*Assigned task*.
Check each line of the data below for the word "cadmium", then extract the ones that have it.

(Collection entries)
+===+

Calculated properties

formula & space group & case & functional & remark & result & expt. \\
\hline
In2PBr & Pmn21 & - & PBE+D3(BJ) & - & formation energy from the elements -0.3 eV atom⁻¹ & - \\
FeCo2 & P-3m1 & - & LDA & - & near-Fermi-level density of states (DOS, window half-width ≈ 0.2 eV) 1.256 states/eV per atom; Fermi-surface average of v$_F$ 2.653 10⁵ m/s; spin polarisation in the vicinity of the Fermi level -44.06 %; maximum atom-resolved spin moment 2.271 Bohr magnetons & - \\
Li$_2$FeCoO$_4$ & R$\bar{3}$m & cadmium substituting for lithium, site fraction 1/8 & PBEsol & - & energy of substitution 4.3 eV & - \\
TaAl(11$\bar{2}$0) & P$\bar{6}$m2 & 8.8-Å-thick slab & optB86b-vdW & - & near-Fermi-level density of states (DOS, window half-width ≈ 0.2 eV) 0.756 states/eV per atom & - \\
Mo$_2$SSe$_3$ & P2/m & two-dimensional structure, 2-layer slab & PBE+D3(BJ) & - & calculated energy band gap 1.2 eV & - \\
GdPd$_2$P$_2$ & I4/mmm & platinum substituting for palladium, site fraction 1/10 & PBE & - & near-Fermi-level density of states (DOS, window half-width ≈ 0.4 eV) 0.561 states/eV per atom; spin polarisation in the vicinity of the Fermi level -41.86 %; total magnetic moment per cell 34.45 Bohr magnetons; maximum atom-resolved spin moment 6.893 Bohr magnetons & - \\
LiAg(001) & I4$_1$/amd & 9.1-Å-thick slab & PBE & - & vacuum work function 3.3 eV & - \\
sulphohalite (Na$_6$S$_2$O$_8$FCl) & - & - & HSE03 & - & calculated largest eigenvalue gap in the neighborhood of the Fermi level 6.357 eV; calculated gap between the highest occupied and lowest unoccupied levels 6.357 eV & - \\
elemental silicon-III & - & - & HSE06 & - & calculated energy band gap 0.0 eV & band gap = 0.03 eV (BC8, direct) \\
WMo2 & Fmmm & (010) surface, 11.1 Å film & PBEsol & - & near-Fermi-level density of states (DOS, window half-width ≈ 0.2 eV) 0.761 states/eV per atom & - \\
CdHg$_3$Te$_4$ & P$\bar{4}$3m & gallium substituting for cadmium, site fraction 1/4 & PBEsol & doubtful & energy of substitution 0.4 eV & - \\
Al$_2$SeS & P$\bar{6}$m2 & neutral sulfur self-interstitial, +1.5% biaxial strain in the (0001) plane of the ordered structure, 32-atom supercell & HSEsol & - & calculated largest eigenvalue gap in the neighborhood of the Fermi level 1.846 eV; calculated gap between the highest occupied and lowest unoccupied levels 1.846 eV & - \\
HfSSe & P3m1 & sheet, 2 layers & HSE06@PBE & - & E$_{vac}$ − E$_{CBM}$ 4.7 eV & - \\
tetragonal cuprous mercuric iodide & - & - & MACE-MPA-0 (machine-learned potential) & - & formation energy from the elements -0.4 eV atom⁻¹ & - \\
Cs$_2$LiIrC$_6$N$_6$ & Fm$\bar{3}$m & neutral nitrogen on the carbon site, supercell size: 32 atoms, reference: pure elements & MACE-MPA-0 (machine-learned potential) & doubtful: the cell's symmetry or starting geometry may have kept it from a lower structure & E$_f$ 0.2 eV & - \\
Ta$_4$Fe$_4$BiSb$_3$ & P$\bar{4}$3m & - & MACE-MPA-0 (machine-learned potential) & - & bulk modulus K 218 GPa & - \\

+===+

*Exercise result*.
Li$_2$FeCoO$_4$ & R$\bar{3}$m & cadmium substituting for lithium, site fraction 1/8 & PBEsol & - & energy of substitution 4.3 eV & - \\
CdHg$_3$Te$_4$ & P$\bar{4}$3m & gallium substituting for cadmium, site fraction 1/4 & PBEsol & doubtful & energy of substitution 0.4 eV & - \\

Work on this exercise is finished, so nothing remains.